Check each line of the listing below for the string "explicit", and copy the ones that have it.

Provided records:
--- START ---
Within r²SCAN on r²SCAN+rVV10 geometries, a surface Ni atom (bonded to H and 4 Si, and to Si of the adsorbate; 0.3 Å above the adsorbate-free surface's top heavy atom) beside intact adsorbed SiH(NMe2)3 on bare NiSi (010) substrate (Pnma axes, b < a, c) (coverage 0.89 per nm²) (remark: the thin slab distorts; the surface is metastable, as it has a lower form; at best metastable, as a reacted form is lower) is found to have a ground-state QTAIM charge of Ni of -0.52 e and a final-state Bader charge of Ni, including the core-hole charge of -0.14 e.
The band of the symmetric N-C stretch of CH3 bonded to N (mixed with the rock of CH3 bonded to N; one mode per cell) at the reacting site before the step NMe2* + H* → HNMe2 (earlier: HNMe2 dissociates at a bond to H) on clean (0001) surface of ruthenium (1.0 nm² cell) was studied in r²SCAN+rVV10 (remark: such values missed their lab check in r2SCAN+rVV10), where its harmonic frequency equals 926 cm⁻¹ and its harmonic wavenumber after deuteration (H → D) equals 806 cm⁻¹.
Within RPBE on rescaled rev-vdW-DF2 geometries, one O atom filling a single Si vacancy 1.9 Å beneath the Co/Si-terminated (110) facet of CoSi$_{2}$ (O relaxes off the site) (remark: the same calculation in rev-vdW-DF2 missed its lab check on pure metals; metastable, as the impurity lies lower away from the site) is found to have an O-for-Si substitutional energy with μ(O) = E(H$_{2}$O, gas) − E(H$_{2}$, gas) and μ(Si) = E(solid Si) per atom of 2.56 eV and a ΔE$_{seg}$ (this site minus the equivalent site at 3.8 Å depth) of -0.51 eV.
Within r²SCAN+rVV10, the reaction N-H* + Si2H6 → N-SiH3* + SiH4 on amorphous Si3N4 with 4.3 NH2 and 4.3 NH per nm² (1.16 nm² cell) (remark: not checked against measurements; its edge-sharing tetrahedra may be unusually reactive; one patch of a glass that a learned potential made; the slab has a lower form) is found to have an energy of the adsorbed products relative to the separated reactants of -0.95 eV, a reaction energy from the separated reactants to the separated products of -0.71 eV and a reaction energy for desorption of the gaseous product of 0.24 eV.
Within rev-vdW-DF2, the reaction Al(CH3CH(CH2)CH3)2(CH2CHCH2)* → Al(CH3CH(CH2)CH3)(CH2CHCH2)* + CH3CH(CH2)CH3* on Al/Ni-terminated NiAl(110) (remark: the barrier may be far too high, as the path may not begin at the reactant's lowest pose) is found to have a d(Al–C) at the transition state for the bond being cleaved of 2.88 Å, an absolute value of the transition-state imaginary frequency, frozen slab of 85 cm⁻¹, a transition-state net Bader charge of the adsorbate of -0.06 e and a zero-point energy correction to the forward activation energy of -0.04 eV.
Within rev-vdW-DF2, CHCHCCHCH adsorbed on Mo(110) is found to have a Bader charge on the adsorbate (net) of -1.92 e, an adsorbate-induced work function change, one adsorbate per 1.12 nm² of -0.31 eV and a wavenumber of the stiffest harmonic adsorbate mode of 2973 cm⁻¹.
An Ir-for-Si substitution (Ir$_\text{Si}$) in α-quartz SiO$_{2}$ (net spin 1 μB at charge -2 and 2 μB at charge -3, in a metastable form at charge -2) was studied in HISS (remark: a lower electronic state was found; the spin is unsure; an unsure charge correction; such values missed their lab check), where its vertical photoionisation energy for electron release from charge state -3 equals 3.13 eV and its vertical photoluminescence energy for hole capture at charge -3 equals 5.85 eV.
the aqueous-phase complex formation equilibrium [Bi(H$_{2}$O)$_{8}$]³⁺ + C$_{6}$H$_{4}$N$_{3}$⁻ ⇄ [Bi(C$_{6}$H$_{5}$N$_{3}$)(OH)(H$_{2}$O)$_{6}$]²⁺ + H$_{2}$O (ligand, in any protonation state: benzotriazole) was studied in ωB97M-V/SMD//B3LYP-D4 with no outer waters (remark: this method missed its lab check; the method's mean absolute error on like measurements is 8.1 log units), where its base-10 logarithm of the binding constant K at 25 °C equals 8.9 and its standard-state reaction Gibbs free energy (25 °C) equals -51.1 kJ/mol.
Within optB88-vdW//rev-vdW-DF2, an adlayer of Cp on Si-terminated tetragonal MoSi2(112) (1.65 nm² cell) (remark: not checked against measurements) is found to have an average formation energy per adsorbate at a coverage of 4.2 nm⁻², relative to gas-phase CH$_{4}$ and H$_{2}$ of 5.20 eV and an average formation energy per adsorbate at a coverage of 4.8 nm⁻², relative to gas-phase CH$_{4}$ and H$_{2}$ of 5.36 eV.
Within harmonic transition-state theory on r²SCAN+rVV10//rev-vdW-DF2, the formation of surface-bound Nb(N(CH$_{3}$)$_{2}$)4 and N(CH$_{3}$)$_{2}$ fragments from adsorbed Nb(N(CH$_{3}$)$_{2}$)5 on the (10$\bar{1}$2) face of NbSi$_{2}$ terminated by Si atoms (remark: the same calculation in rev-vdW-DF2 missed its lab check on barriers; an earlier saddle may be higher) is found to have a log10 k$_{f}$(200 °C) in s⁻¹ of 8.2, a log10 k$_{f}$(300 °C) in s⁻¹ of 8.5, a log10 k$_{f}$(400 °C) in s⁻¹ of 8.8, a log10 of the reverse reaction rate per site in s⁻¹ at unit coverages and 300 °C of -10.9 and a log10 of the reactive sticking probability at 300 °C of -1.6.
Within transition-state theory on optB88-vdW//r²SCAN+rVV10, tetrakis(dimethylamido)hafnium adsorbed on a full inhibitor layer of chlorotrimethylsilane (bound by SiMe3Cl → SiC3H9* + Cl*; 2.0 per nm²) on bare W(110) (1.48 nm² cell, gas at 10 Pa) (remark: not checked against measurements; the inhibitors move aside, over an unknown barrier; with estimated vibrations) is found to have a base-10 logarithm of the equilibrium fractional coverage of the intact adsorbate at 250 °C, without reactions of -5.2.
Pca2₁ Hf$_{0.5}$Zr$_{0.5}$O$_{2}$ with 12.5% La on cation sites, compensated by vacancies on 3.12% of O sites ((001) film at +2% biaxial strain, one quasi-random Hf14Zr14La4O62 cell, single domain, axis 1 the long one and 3 along the polarization as counted from fluorite) was studied in DFT-r2SCAN (remark: not checked against measurements; the polar phase is strongly distorted), where its C$_{11}$ equals 204 GPa, its C$_{22}$ equals 314 GPa, its C$_{33}$ equals 331 GPa, its C$_{23}$ equals 109 GPa, its C$_{13}$ equals 75 GPa and its C$_{12}$ equals 64 GPa.
the aqueous oxidation of the Si-C bond of Si(OH)3-CH2SiH3 (a cluster model of SiC or SiCO) by H2SO5 (3 further explicit waters, etchant at 1 mol/L, its parts already together, multistep oxidation) was studied in LC-ωPBE-D3(BJ)/SMD//B3LYP-D4 (remark: this method missed its lab check; the change with temperature is unreliable), where its common logarithm of the transition-state theory (TST) rate per bond per second with 1 molar pre-associated etchant at 80 °C equals -13.5 and its common logarithm of the transition-state theory (TST) rate per bond per second with 1 molar pre-associated etchant at 130 °C equals -11.5.
monoclinic P21/c Hf$_{0.5}$Zr$_{0.5}$O$_{2}$ doped with 6.25% Ge on the cation sites (clamped to the polar phase's (111) plane at +2% biaxial strain, in its own lowest orientation, one quasi-random Hf15Zr15Ge2O64 cell) was studied in r²SCAN+rVV10, where its effective coordination number of O equals 3.3 and its mean bond distance of O to its bonded neighbours equals 2.111 Å.
Within B2GP-PLYP-D3(BJ)//ωB97X-D3(BJ), the loss of CO from MoH(CO)$_{2}$ to give MoH(CO) in the gas phase (remark: not checked against measurements) is found to have a bond cleavage energy at 0 K of 2.07 eV.
Within HSE06 on r²SCAN geometries, an O atom (bonded to 3 Ga at 1.78 to 1.96 Å) in amorphous InGaZnO$_{4}$ quenched at 270 K/ps (defect-free, quenched sample 7) (remark: such values missed their lab check; a learned potential made the glass) is found to have a ¹⁷O C_Q of 4.92 MHz.
the first intermediate in the aqueous cleavage of the Ge-Ge bond of Ge(OH)3-GeH3 (a cluster model of germanium) by F⁻ (3 further explicit waters, etchant at 1 mol/L, associative path; at this point: adduct) was studied in B3LYP-D4/C-PCM, where its length of the Ge–Ge bond to the leaving group equals 2.437 Å, its d(Ge–F) of the new bond equals 1.982 Å and its entering group–reaction centre–leaving group bond angle equals 88 °.
Within HISS, O-deficient site (V_O) with added N close to the a-SiO$_{2}$/a-InGaZnO$_{4}$ interface (1.2 Å into the amorphous InGaZnO4 from interface 2) (remark: one site in one model; not checked against measurements) is found to have an energy released on binding a free N atom, with the defect in charge state 0 both before and after of 3.63 eV and a binding energy of N relative to a free N atom (positive if bound), Fermi level at the CBM of amorphous InGaZnO$_{4}$ of 5.30 eV.
Within TASK, Si dangling bond back-bonded to two N and one O near the Si$_{2}$N$_{2}$O/Si(001) interface (3.4 Å into the amorphous Si2N2O from interface 2) (remark: one site in one model; the same calculation in HSE06 missed its lab check) is found to have an effective correlation energy U for defect charge q = 0 of -0.20 eV.
gaseous TeH(OEt)⁺ (doublet, cation of: ethoxohydridotellurium) was studied in ωB97X-D3(BJ), where its distance from central Te to ligand H equals 1.665 Å, its d(Te–O) equals 1.867 Å and its hydrogen–tellurium–oxygen angle equals 97 °.
CCCC(CF)O(ads) → CCCC(C)O(ads) + F(ads) on Al-terminated θ-phase CuAl$_{2}$(001) was studied in r²SCAN+rVV10//rev-vdW-DF2 (remark: the same calculation in rev-vdW-DF2 missed its lab check; the surface itself rearranges), where its activation energy from the adsorbed reactant equals 0.08 eV.
Within ωB97M-V without VV10//ωB97X-D3(BJ), gaseous YCl2(SMe) (name: dichloro(methanethiolato)yttrium) is found to have an electric dipole moment of 1.82 D.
--- END ---
Task output:
the aqueous oxidation of the Si-C bond of Si(OH)3-CH2SiH3 (a cluster model of SiC or SiCO) by H2SO5 (3 further explicit waters, etchant at 1 mol/L, its parts already together, multistep oxidation) was studied in LC-ωPBE-D3(BJ)/SMD//B3LYP-D4 (remark: this method missed its lab check; the change with temperature is unreliable), where its common logarithm of the transition-state theory (TST) rate per bond per second with 1 molar pre-associated etchant at 80 °C equals -13.5 and its common logarithm of the transition-state theory (TST) rate per bond per second with 1 molar pre-associated etchant at 130 °C equals -11.5.
the first intermediate in the aqueous cleavage of the Ge-Ge bond of Ge(OH)3-GeH3 (a cluster model of germanium) by F⁻ (3 further explicit waters, etchant at 1 mol/L, associative path; at this point: adduct) was studied in B3LYP-D4/C-PCM, where its length of the Ge–Ge bond to the leaving group equals 2.437 Å, its d(Ge–F) of the new bond equals 1.982 Å and its entering group–reaction centre–leaving group bond angle equals 88 °.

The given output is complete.